This exercise asks for a copy of each line in the records below with the word "absorber" in it.

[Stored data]
┄┄┄┄┄┄

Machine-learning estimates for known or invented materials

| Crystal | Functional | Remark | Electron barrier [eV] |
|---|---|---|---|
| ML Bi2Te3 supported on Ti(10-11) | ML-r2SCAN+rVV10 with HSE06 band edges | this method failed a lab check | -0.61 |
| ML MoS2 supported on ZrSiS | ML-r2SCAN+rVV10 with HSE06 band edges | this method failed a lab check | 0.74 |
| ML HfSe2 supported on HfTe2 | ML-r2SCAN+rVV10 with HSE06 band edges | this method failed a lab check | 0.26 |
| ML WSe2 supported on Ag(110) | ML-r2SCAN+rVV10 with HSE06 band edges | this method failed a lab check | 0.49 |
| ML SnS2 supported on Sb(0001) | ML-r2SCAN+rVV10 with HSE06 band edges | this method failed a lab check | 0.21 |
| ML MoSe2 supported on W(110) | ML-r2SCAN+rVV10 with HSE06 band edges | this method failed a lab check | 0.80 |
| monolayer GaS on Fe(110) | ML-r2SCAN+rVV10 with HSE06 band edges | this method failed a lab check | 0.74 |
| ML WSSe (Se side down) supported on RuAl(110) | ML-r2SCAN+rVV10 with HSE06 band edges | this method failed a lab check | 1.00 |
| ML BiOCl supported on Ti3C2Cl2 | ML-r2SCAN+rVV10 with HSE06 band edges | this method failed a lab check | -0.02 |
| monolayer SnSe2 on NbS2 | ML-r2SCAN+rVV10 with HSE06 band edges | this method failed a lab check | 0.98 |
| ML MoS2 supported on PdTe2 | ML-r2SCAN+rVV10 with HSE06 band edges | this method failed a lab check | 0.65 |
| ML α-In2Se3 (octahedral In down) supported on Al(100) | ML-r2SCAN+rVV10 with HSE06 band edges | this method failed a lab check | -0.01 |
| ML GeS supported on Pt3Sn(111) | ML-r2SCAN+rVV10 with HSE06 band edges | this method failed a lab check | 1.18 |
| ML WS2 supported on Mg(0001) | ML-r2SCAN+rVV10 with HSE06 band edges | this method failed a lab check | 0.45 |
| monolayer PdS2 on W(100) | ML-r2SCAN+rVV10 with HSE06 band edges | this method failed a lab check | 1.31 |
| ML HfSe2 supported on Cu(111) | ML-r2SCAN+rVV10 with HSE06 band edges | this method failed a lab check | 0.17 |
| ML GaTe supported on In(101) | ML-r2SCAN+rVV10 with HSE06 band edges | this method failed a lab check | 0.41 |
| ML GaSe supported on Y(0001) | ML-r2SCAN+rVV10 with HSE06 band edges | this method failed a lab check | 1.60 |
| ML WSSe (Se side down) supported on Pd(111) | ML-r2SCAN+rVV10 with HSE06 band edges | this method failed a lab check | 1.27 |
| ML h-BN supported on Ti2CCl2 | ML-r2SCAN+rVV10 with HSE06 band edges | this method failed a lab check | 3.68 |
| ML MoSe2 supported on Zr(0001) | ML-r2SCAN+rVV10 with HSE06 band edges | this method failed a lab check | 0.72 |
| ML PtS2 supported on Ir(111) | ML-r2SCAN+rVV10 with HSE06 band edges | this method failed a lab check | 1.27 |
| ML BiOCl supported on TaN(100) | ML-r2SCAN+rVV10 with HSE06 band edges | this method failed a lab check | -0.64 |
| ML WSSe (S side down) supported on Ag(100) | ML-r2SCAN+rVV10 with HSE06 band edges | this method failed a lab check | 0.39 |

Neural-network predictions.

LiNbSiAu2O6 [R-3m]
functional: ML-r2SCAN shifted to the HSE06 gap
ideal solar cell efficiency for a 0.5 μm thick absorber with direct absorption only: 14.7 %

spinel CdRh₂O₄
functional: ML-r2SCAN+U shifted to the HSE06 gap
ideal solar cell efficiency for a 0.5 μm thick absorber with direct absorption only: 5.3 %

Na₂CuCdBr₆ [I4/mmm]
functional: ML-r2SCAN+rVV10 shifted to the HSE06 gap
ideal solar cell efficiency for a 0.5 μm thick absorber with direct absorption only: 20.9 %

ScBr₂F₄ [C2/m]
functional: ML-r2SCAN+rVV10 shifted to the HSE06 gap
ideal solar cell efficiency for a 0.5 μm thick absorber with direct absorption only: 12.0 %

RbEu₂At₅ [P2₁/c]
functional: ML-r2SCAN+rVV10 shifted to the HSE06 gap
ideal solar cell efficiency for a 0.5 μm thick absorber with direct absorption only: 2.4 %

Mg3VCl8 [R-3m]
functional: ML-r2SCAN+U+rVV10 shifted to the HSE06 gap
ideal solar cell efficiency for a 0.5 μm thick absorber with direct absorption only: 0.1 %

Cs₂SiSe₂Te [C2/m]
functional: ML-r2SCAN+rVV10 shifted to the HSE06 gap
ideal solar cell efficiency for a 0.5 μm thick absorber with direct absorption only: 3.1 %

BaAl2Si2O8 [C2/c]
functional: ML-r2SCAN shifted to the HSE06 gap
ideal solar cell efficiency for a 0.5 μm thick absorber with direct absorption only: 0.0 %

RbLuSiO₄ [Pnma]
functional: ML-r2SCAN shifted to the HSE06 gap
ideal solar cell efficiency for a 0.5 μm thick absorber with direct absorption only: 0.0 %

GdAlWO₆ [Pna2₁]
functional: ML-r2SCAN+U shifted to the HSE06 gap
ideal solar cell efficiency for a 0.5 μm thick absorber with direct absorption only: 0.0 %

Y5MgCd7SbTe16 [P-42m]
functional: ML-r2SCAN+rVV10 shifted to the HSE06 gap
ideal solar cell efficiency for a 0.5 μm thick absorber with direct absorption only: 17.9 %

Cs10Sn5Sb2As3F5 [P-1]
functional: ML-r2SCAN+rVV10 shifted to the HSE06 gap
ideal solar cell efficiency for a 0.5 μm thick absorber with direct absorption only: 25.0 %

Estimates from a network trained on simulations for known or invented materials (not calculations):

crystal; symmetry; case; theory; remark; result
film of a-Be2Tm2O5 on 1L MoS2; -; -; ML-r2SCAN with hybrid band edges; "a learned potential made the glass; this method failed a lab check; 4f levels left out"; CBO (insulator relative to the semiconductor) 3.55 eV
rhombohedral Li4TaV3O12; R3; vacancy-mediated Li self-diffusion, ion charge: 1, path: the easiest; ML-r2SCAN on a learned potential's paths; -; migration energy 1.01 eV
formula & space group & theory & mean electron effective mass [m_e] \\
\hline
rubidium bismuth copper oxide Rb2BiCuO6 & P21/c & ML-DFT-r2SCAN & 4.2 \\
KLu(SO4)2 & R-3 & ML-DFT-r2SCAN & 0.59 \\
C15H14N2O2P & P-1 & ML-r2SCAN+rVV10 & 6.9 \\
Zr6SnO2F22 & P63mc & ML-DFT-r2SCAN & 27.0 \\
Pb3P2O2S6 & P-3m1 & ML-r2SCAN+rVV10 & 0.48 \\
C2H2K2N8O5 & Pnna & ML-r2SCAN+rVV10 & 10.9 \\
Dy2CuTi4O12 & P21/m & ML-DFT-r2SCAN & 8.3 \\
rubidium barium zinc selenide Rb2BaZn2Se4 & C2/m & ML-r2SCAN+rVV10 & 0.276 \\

┄┄┄┄┄┄

(Exercise solution):
ideal solar cell efficiency for a 0.5 μm thick absorber with direct absorption only: 14.7 %
ideal solar cell efficiency for a 0.5 μm thick absorber with direct absorption only: 5.3 %
ideal solar cell efficiency for a 0.5 μm thick absorber with direct absorption only: 20.9 %
ideal solar cell efficiency for a 0.5 μm thick absorber with direct absorption only: 12.0 %
ideal solar cell efficiency for a 0.5 μm thick absorber with direct absorption only: 2.4 %
ideal solar cell efficiency for a 0.5 μm thick absorber with direct absorption only: 0.1 %
ideal solar cell efficiency for a 0.5 μm thick absorber with direct absorption only: 3.1 %
ideal solar cell efficiency for a 0.5 μm thick absorber with direct absorption only: 0.0 %
ideal solar cell efficiency for a 0.5 μm thick absorber with direct absorption only: 0.0 %
ideal solar cell efficiency for a 0.5 μm thick absorber with direct absorption only: 0.0 %
ideal solar cell efficiency for a 0.5 μm thick absorber with direct absorption only: 17.9 %
ideal solar cell efficiency for a 0.5 μm thick absorber with direct absorption only: 25.0 %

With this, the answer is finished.